- [Task prompt]: Write out the following listing's lines from the one with "iron bismuth iodide" to the one with "TaMnPtAl intermetallic &", exactly, with both included and no others.

- [Input material]:

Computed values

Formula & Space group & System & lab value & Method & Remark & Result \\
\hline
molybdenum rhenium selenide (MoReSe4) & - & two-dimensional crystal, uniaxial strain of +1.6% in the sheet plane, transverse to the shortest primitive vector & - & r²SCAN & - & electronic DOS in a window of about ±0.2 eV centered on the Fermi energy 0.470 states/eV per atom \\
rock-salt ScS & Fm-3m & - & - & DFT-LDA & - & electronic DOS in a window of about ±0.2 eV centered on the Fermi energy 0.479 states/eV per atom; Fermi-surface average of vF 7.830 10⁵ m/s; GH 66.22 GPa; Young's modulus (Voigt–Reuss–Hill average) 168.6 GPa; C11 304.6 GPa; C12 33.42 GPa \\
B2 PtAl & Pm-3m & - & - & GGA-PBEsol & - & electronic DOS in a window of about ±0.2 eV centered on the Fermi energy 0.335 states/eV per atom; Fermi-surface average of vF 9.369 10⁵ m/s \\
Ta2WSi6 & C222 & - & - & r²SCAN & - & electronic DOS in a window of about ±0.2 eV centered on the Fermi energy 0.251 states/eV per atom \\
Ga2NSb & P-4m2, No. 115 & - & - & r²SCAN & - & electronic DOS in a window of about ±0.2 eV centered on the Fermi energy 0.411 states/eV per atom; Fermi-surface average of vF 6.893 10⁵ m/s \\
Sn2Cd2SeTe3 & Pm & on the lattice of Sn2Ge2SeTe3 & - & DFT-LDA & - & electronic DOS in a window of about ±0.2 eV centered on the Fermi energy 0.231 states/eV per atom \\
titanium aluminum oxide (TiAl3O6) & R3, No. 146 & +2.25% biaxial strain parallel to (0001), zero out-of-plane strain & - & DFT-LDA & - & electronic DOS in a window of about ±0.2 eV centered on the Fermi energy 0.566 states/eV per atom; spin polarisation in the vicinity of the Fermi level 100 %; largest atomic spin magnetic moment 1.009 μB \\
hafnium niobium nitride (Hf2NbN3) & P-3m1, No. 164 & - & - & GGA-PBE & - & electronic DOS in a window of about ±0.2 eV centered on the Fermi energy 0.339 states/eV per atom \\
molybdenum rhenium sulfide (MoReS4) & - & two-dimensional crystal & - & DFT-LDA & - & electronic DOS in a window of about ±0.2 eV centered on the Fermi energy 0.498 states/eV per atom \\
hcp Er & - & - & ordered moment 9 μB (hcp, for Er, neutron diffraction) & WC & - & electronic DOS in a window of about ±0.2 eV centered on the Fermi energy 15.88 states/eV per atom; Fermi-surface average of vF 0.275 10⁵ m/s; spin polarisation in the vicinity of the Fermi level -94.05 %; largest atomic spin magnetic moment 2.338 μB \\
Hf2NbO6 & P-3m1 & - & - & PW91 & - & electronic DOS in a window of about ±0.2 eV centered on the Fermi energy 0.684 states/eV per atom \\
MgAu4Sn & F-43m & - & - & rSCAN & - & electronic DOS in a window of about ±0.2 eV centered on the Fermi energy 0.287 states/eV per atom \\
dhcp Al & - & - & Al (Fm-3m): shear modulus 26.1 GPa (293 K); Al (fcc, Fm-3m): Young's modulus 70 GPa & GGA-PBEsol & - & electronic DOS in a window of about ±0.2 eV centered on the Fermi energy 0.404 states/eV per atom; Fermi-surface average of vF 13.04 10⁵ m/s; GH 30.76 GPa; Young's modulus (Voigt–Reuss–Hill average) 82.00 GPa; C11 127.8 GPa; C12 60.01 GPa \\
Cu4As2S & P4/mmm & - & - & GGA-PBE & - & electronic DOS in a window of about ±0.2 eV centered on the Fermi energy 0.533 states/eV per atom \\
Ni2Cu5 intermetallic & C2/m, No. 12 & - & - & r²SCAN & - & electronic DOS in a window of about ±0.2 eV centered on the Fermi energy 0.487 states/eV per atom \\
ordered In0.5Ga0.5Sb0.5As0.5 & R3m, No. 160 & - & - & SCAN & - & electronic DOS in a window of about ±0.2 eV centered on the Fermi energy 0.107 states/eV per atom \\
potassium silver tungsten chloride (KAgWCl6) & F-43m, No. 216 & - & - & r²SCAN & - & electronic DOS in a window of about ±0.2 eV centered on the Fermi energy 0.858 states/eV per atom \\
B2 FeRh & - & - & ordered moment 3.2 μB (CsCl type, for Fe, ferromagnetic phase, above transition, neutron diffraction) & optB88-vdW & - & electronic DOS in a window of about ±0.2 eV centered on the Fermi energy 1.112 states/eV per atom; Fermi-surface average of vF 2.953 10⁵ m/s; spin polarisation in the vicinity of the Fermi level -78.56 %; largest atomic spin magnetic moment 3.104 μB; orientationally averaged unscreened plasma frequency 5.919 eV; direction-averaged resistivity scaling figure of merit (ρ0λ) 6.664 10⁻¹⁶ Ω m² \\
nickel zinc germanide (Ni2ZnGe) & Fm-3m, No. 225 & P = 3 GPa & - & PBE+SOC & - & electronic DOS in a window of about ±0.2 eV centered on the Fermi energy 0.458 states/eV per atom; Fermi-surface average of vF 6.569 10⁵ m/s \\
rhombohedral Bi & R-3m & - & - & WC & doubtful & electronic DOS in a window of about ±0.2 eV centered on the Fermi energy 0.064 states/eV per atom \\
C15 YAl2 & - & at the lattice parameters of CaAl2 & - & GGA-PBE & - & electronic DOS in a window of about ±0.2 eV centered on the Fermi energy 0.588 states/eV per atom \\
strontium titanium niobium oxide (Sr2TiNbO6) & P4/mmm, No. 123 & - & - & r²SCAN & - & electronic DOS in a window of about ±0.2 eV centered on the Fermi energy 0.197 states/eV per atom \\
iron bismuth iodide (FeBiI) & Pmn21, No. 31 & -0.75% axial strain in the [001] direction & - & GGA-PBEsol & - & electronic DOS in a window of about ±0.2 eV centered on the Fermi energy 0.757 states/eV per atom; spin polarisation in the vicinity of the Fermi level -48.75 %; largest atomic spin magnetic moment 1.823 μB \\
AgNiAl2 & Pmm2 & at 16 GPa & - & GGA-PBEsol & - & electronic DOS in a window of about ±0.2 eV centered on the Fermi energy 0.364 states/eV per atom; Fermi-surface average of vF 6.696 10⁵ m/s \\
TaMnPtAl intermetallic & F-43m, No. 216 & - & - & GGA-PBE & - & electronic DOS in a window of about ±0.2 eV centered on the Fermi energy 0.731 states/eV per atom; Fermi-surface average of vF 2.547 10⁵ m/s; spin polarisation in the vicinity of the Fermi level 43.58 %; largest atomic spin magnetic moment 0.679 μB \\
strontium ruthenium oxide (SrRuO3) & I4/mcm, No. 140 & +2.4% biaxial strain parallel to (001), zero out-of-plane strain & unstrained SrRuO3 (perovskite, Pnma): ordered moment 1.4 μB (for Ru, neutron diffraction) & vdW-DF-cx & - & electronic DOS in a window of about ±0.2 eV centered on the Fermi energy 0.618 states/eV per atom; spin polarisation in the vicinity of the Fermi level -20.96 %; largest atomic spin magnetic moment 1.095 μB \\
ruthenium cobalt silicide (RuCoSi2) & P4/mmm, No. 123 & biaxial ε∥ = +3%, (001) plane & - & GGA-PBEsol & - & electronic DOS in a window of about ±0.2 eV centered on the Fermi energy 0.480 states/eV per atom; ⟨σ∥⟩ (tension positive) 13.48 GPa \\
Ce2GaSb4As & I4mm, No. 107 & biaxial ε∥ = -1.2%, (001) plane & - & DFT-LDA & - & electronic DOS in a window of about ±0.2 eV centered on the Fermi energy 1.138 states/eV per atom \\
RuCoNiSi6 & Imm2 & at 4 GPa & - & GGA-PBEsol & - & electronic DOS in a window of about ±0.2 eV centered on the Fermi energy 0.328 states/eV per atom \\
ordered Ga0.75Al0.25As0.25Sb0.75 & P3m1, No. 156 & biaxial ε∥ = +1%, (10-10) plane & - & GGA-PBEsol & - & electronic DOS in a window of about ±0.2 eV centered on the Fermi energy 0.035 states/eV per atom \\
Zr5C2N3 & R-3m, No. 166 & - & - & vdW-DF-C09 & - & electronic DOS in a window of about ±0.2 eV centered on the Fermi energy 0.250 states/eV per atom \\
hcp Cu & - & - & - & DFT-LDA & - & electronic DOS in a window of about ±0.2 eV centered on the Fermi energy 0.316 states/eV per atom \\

- [Exercise output]:
iron bismuth iodide (FeBiI) & Pmn21, No. 31 & -0.75% axial strain in the [001] direction & - & GGA-PBEsol & - & electronic DOS in a window of about ±0.2 eV centered on the Fermi energy 0.757 states/eV per atom; spin polarisation in the vicinity of the Fermi level -48.75 %; largest atomic spin magnetic moment 1.823 μB \\
AgNiAl2 & Pmm2 & at 16 GPa & - & GGA-PBEsol & - & electronic DOS in a window of about ±0.2 eV centered on the Fermi energy 0.364 states/eV per atom; Fermi-surface average of vF 6.696 10⁵ m/s \\
TaMnPtAl intermetallic & F-43m, No. 216 & - & - & GGA-PBE & - & electronic DOS in a window of about ±0.2 eV centered on the Fermi energy 0.731 states/eV per atom; Fermi-surface average of vF 2.547 10⁵ m/s; spin polarisation in the vicinity of the Fermi level 43.58 %; largest atomic spin magnetic moment 0.679 μB \\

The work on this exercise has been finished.